* [Work request]
Word for word, restate the lines from the one holding "cell parameter along the c axis: 12.82 Å" through the end of the data below, including both endpoints and nothing more.

* [Data supplied]
···

{"formula": "Pd_5 on Si(111):CH3, one CH3 per outermost Si atom", "case": "most stable cluster geometry obtained, surface reaction not included", "xc": "rev-vdW-DF2", "remark": "the same calculation in r2SCAN+rVV10 missed its lab check; may include a change of the surface itself; a much lower form may have been missed; rests on an intact structure that is metastable against reacting with the surface", "reaction energy for dissociation into adsorbed fragments of 3 and 2 atoms [eV]": 2.46}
First-principles data

Be3Zn3SeTe5 (P3m1, trigonal)
functional: HSE
computed max. energy gap near E_F: 1.938 eV
computed gap between the highest occupied and lowest unoccupied levels: 1.938 eV

La6SbBi5 (C2/m), As substituting for Bi (site 1 of 3), 1 in 15
functional: r²SCAN
energy of substitution: -0.81 eV

2H-molybdenum disulphide (P6_3/mmc, hexagonal), Ce on the Mo site (CeMo), 1 in every 8 substituted
functional: r2SCAN+D3(BJ)
remark: doubtful: the moment doesn't fit the electron count, so bands are partly filled on this k-mesh
computed max. energy gap near E_F: 0.223 eV
computed gap between the highest occupied and lowest unoccupied levels: 0.000 eV

Ag3CuI4 (I-42m, tetragonal)
functional: r²SCAN
unit-cell parameter a: 6.437 Å
cell parameter along the c axis: 12.82 Å

HCoOCl (P6_3mc, hexagonal), (11-20) surface, slab thickness = 8.2 Å
functional: SevenNet-0 (machine-learned potential)
surface energy per unit area: 0.29 J m-2

Zn3S2Te (Imm2)
functional: r2SCAN+SOC
remark: doubtful
m_h* (harmonic average over directions): 0.319 m_0

Ti2RuAl3 (P6_3/mmc, hexagonal), (10-10) surface, slab thickness = 13.2 Å
functional: vdW-DF3-opt2
remark: doubtful: it includes the strain energy of another functional's geometry
surface energy per unit area: 1.76 J m-2

YAu4 (C2/m, monoclinic), (001) surface, slab thickness = 9.4 Å
functional: rMS-RPBEl
work function φ: 4.65 eV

···

* [Final answer]
cell parameter along the c axis: 12.82 Å

HCoOCl (P6_3mc, hexagonal), (11-20) surface, slab thickness = 8.2 Å
functional: SevenNet-0 (machine-learned potential)
surface energy per unit area: 0.29 J m-2

Zn3S2Te (Imm2)
functional: r2SCAN+SOC
remark: doubtful
m_h* (harmonic average over directions): 0.319 m_0

Ti2RuAl3 (P6_3/mmc, hexagonal), (10-10) surface, slab thickness = 13.2 Å
functional: vdW-DF3-opt2
remark: doubtful: it includes the strain energy of another functional's geometry
surface energy per unit area: 1.76 J m-2

YAu4 (C2/m, monoclinic), (001) surface, slab thickness = 9.4 Å
functional: rMS-RPBEl
work function φ: 4.65 eV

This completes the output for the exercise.